Exercise description:
In the listing below, find the line containing "tetragonal Al₂InSc₂, P4/mbm, ML-r2SCAN, mean" and the line containing "Ba3Si6PtC, P21, ML-r2SCAN, mean". Repeat exactly those two lines and every line between them, nothing more.

Listed entries:
-------
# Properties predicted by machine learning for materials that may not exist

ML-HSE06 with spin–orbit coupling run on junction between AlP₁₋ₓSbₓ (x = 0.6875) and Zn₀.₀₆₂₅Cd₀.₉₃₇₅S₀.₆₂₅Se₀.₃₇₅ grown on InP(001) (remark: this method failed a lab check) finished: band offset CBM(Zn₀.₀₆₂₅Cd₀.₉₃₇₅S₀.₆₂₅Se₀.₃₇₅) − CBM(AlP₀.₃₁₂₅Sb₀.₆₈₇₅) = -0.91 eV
-------
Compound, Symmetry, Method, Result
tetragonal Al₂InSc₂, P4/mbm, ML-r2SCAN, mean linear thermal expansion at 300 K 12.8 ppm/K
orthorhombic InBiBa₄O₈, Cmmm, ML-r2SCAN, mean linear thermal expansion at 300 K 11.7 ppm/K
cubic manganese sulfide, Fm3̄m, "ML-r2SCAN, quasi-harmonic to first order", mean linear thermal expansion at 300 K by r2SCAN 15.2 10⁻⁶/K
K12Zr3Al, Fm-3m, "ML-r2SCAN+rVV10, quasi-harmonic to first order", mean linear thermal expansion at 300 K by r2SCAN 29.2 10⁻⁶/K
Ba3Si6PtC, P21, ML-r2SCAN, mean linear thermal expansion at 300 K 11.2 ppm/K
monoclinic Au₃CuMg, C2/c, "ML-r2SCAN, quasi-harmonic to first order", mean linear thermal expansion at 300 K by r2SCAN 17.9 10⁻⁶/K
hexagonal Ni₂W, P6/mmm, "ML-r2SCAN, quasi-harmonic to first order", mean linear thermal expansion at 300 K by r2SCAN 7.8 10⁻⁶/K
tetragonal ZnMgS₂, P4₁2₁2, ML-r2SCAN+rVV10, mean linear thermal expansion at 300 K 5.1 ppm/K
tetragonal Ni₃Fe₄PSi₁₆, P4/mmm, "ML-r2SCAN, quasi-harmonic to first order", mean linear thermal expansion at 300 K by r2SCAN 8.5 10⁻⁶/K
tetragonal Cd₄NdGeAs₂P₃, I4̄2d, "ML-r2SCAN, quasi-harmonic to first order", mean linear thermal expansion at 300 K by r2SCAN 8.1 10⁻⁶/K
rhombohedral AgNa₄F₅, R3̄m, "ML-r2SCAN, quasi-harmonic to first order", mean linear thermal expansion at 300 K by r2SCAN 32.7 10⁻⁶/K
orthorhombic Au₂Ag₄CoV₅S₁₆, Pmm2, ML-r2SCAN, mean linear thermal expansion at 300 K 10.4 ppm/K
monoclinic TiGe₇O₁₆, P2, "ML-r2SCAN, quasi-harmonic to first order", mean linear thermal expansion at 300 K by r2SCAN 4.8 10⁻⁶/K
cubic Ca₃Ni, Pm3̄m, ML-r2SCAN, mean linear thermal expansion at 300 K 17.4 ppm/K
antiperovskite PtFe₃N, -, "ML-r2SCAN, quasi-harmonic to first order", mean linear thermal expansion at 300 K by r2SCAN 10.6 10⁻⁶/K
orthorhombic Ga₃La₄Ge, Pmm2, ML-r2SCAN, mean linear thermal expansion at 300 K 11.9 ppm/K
-------
Result of this exercise:
tetragonal Al₂InSc₂, P4/mbm, ML-r2SCAN, mean linear thermal expansion at 300 K 12.8 ppm/K
orthorhombic InBiBa₄O₈, Cmmm, ML-r2SCAN, mean linear thermal expansion at 300 K 11.7 ppm/K
cubic manganese sulfide, Fm3̄m, "ML-r2SCAN, quasi-harmonic to first order", mean linear thermal expansion at 300 K by r2SCAN 15.2 10⁻⁶/K
K12Zr3Al, Fm-3m, "ML-r2SCAN+rVV10, quasi-harmonic to first order", mean linear thermal expansion at 300 K by r2SCAN 29.2 10⁻⁶/K
Ba3Si6PtC, P21, ML-r2SCAN, mean linear thermal expansion at 300 K 11.2 ppm/K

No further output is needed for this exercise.